• _EXERCISE INSTRUCTIONS_
Tally the lines below that include the string "phosphorus". Reply with the total only.

START GIVEN DATA

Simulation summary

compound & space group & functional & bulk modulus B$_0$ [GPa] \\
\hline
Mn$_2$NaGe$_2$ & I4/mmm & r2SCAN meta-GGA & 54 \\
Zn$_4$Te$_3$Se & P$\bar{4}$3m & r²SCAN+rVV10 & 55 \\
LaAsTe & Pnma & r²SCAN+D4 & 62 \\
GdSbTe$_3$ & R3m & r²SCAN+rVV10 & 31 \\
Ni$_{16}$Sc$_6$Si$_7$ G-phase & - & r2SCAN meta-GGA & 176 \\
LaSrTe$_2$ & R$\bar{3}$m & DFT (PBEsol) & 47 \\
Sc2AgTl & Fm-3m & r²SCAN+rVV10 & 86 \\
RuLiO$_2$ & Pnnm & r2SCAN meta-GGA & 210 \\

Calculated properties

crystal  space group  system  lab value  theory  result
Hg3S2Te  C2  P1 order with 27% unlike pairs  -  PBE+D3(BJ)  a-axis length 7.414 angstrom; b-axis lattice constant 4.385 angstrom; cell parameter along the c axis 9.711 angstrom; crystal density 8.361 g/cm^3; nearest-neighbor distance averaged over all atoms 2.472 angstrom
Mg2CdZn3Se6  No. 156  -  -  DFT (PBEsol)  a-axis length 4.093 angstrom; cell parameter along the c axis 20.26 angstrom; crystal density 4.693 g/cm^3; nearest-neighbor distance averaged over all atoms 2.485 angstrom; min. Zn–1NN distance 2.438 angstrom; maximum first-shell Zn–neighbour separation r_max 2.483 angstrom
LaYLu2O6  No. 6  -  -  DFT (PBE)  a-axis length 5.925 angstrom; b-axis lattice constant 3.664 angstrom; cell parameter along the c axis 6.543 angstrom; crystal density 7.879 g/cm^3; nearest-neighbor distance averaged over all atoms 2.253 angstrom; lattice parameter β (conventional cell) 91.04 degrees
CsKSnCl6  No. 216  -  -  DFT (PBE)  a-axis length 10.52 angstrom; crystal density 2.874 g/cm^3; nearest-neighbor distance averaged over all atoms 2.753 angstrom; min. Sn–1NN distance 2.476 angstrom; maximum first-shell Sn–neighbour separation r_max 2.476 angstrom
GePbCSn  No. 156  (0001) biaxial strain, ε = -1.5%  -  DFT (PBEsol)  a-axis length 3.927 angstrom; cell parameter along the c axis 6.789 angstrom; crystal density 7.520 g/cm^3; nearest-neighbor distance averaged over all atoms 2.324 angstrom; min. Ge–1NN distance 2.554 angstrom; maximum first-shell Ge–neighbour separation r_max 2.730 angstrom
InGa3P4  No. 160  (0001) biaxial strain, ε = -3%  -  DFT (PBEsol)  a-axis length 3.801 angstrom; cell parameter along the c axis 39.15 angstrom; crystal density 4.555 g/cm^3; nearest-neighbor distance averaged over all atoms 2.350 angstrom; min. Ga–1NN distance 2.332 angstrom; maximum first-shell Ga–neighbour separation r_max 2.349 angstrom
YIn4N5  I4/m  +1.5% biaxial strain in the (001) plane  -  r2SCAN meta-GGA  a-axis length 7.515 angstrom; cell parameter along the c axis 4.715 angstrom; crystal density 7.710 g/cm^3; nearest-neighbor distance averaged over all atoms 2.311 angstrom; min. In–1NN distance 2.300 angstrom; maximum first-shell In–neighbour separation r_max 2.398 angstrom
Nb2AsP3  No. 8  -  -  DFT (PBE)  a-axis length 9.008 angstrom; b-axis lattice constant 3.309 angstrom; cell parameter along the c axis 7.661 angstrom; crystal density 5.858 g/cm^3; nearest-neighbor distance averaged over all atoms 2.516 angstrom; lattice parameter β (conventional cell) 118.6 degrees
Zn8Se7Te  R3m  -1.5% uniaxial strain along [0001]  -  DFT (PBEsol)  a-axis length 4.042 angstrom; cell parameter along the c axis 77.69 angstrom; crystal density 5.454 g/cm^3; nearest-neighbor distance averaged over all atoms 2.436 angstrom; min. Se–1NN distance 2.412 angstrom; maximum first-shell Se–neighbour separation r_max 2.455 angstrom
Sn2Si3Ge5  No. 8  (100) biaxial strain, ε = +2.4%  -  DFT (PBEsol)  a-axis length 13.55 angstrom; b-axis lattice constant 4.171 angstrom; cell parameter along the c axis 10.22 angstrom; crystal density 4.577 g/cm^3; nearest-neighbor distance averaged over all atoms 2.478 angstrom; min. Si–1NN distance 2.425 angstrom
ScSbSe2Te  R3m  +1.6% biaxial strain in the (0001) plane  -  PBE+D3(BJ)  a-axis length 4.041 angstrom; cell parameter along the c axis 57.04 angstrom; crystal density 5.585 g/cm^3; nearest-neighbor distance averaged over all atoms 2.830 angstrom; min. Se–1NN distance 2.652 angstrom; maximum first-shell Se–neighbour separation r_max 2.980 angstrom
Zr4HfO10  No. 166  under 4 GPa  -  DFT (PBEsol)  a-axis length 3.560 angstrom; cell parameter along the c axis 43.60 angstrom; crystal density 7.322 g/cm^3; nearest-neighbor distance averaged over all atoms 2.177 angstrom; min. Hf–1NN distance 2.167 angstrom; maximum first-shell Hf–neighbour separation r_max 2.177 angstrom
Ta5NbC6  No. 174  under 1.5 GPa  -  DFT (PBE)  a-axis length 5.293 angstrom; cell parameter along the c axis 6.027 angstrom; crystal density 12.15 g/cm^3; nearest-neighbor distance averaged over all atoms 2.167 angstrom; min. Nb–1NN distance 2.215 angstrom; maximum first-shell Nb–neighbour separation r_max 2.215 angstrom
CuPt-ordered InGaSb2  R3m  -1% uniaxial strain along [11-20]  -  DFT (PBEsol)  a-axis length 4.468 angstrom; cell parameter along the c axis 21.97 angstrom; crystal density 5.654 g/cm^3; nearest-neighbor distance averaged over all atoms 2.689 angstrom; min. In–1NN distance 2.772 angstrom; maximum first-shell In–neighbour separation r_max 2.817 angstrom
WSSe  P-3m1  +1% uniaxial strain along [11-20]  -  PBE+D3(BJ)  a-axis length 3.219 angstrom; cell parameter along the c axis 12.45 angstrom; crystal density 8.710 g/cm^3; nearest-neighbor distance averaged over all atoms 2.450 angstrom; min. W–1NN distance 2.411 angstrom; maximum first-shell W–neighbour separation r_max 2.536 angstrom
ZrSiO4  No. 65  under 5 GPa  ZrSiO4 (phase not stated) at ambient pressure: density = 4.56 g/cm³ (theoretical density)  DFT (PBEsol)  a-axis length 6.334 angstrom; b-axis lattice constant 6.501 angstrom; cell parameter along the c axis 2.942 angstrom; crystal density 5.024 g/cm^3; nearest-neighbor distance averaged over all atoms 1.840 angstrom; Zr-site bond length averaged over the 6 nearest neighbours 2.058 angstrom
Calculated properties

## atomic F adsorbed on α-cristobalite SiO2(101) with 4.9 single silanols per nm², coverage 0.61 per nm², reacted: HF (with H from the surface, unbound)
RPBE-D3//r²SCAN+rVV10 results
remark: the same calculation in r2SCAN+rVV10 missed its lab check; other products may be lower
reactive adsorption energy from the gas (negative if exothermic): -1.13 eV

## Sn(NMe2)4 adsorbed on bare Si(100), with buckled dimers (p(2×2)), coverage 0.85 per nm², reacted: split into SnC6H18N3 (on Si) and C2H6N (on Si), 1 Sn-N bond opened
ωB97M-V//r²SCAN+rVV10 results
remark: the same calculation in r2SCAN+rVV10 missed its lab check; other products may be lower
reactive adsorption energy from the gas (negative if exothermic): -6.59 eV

END GIVEN DATA
START GIVEN DATA

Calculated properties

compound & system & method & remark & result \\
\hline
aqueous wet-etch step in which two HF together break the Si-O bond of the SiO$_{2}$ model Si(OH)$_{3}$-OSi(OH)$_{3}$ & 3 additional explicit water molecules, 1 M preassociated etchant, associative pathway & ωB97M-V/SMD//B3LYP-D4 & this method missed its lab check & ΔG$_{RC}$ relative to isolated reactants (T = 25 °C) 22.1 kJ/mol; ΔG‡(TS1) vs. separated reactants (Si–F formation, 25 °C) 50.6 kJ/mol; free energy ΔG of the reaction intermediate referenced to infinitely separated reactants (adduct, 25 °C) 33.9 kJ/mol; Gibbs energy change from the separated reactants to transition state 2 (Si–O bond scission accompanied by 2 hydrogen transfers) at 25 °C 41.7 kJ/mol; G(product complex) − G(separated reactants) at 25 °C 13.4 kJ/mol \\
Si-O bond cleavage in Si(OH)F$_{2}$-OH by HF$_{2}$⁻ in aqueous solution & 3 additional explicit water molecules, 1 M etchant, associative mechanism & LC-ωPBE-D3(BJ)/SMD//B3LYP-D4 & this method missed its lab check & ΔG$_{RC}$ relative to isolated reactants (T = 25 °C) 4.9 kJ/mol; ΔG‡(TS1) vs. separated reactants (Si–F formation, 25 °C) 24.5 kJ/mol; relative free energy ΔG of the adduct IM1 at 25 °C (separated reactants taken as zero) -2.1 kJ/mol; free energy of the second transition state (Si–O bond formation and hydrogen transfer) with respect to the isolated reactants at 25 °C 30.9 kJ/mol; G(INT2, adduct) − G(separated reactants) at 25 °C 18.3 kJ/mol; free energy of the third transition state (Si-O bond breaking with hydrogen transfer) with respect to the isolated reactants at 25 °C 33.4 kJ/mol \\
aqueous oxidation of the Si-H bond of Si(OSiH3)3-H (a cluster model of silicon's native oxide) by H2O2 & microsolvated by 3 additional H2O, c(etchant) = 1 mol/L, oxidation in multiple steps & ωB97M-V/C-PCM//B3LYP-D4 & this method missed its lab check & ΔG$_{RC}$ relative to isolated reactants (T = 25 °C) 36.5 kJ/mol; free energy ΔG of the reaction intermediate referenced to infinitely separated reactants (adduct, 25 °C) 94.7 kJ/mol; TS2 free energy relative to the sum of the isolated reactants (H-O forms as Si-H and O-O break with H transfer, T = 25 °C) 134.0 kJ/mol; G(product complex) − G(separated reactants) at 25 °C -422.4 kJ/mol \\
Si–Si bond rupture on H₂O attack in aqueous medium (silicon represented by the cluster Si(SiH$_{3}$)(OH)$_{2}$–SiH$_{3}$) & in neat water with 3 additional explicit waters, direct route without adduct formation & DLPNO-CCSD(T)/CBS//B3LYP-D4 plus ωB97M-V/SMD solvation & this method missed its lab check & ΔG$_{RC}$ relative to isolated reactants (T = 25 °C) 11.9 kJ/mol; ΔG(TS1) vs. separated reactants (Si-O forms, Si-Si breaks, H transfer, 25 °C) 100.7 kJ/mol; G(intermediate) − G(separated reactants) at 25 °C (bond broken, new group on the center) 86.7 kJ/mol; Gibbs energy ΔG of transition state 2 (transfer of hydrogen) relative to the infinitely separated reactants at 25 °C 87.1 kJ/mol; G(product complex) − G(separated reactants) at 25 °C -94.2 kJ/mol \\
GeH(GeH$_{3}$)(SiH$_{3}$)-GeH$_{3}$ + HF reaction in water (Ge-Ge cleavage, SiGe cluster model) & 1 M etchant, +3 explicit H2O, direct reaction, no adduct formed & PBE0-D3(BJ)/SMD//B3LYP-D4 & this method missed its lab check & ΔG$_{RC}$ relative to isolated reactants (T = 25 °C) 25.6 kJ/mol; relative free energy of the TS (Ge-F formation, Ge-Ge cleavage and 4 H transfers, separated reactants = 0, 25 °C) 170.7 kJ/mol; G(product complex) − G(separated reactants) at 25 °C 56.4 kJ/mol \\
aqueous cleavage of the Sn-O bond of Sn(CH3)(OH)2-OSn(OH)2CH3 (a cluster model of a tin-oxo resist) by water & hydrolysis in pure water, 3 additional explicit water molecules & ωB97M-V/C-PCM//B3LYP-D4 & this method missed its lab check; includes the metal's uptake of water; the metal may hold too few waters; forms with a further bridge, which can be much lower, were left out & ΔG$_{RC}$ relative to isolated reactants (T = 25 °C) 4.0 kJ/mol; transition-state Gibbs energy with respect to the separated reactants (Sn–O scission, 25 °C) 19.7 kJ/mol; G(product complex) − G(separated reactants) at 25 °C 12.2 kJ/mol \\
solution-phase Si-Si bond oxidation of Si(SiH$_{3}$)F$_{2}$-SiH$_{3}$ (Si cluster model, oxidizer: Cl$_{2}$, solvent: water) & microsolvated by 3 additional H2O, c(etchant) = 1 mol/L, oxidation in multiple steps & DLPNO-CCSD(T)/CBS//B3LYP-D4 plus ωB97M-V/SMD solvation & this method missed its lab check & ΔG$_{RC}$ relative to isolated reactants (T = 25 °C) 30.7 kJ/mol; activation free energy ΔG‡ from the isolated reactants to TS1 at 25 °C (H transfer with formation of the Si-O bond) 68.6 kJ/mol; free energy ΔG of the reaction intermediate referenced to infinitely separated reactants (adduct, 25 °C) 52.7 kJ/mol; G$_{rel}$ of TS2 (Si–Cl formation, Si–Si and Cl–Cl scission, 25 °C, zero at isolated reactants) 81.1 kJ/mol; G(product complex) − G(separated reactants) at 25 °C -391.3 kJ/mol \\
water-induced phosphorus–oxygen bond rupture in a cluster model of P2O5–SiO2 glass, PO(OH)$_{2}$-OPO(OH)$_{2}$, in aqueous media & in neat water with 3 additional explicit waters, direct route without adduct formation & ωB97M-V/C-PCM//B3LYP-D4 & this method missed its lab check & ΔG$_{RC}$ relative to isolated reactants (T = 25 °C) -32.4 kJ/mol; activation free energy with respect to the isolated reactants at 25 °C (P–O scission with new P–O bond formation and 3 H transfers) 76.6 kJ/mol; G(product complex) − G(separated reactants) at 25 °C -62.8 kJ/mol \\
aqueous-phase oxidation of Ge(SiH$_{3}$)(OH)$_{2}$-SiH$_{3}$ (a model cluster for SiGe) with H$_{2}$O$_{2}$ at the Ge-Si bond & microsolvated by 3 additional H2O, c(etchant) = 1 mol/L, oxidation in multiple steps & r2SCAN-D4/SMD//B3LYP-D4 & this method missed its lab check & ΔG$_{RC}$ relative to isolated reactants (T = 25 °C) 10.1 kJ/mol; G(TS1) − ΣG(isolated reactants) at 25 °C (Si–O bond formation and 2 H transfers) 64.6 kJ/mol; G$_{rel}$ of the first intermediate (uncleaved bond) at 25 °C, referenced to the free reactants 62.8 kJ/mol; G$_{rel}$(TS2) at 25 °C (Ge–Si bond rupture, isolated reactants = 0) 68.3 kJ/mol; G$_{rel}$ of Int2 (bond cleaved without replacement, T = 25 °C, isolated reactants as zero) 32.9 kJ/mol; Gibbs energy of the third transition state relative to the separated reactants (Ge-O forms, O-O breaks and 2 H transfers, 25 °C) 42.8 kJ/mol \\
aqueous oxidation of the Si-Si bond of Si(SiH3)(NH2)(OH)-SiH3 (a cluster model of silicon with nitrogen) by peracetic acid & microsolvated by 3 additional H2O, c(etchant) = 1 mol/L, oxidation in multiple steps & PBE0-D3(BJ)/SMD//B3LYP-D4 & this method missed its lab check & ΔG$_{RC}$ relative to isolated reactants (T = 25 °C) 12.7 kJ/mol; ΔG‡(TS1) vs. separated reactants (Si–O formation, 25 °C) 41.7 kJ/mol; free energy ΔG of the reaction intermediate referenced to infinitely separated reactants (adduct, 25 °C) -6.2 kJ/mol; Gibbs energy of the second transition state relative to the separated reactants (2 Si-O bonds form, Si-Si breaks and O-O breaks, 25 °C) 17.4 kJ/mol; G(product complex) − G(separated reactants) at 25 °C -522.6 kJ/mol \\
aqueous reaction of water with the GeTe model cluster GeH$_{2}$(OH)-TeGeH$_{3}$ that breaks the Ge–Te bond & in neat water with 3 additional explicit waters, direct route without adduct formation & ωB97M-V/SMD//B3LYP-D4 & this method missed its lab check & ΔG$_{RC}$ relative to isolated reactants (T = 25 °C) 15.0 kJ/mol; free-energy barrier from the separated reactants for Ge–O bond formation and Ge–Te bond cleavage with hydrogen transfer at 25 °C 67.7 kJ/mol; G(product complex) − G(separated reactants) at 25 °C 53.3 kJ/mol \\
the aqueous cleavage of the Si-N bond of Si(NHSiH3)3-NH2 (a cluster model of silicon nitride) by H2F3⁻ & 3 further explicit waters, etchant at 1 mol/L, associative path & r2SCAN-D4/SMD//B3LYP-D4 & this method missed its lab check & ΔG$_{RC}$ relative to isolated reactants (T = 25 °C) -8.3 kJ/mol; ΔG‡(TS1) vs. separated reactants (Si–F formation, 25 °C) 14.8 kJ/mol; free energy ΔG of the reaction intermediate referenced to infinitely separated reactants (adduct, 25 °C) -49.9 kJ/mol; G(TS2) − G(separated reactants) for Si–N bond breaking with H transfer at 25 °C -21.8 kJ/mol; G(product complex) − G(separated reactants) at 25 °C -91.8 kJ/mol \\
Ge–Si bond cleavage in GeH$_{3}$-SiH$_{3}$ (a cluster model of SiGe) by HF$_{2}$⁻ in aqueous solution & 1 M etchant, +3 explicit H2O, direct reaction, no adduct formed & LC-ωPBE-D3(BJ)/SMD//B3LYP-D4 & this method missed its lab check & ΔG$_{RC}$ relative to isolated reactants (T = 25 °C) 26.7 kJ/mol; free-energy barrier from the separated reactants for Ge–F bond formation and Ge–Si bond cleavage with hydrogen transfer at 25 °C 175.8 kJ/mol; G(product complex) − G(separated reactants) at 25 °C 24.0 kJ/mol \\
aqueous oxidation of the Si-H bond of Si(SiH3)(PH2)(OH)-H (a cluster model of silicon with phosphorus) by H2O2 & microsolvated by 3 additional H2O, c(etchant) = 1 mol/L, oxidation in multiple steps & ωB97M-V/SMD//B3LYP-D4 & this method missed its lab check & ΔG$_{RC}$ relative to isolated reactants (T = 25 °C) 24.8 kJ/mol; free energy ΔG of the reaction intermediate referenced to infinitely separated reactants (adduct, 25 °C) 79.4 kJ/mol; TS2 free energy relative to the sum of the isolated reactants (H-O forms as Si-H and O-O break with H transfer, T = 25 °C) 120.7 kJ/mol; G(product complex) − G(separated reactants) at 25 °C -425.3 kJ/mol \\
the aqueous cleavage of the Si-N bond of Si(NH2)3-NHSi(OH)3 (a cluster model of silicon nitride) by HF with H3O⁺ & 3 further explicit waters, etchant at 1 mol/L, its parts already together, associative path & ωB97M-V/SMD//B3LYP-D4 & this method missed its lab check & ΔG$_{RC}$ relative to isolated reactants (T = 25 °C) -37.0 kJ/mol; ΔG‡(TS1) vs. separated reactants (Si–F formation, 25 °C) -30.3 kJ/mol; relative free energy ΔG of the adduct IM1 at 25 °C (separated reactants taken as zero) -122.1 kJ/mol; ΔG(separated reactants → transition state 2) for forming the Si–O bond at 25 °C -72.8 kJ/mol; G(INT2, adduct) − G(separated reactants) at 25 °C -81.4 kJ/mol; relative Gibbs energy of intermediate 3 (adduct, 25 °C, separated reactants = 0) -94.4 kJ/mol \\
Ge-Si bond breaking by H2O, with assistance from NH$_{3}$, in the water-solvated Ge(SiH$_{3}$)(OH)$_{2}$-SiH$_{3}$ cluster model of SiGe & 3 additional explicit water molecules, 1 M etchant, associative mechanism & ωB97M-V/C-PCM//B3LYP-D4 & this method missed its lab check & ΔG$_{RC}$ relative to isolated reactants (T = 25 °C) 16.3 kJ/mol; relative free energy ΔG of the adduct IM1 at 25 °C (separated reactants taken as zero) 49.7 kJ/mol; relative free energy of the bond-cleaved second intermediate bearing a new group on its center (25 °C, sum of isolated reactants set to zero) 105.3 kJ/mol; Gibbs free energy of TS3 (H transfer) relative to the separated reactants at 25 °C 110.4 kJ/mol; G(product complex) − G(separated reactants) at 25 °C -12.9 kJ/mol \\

END GIVEN DATA

• _WORKED SOLUTION_
2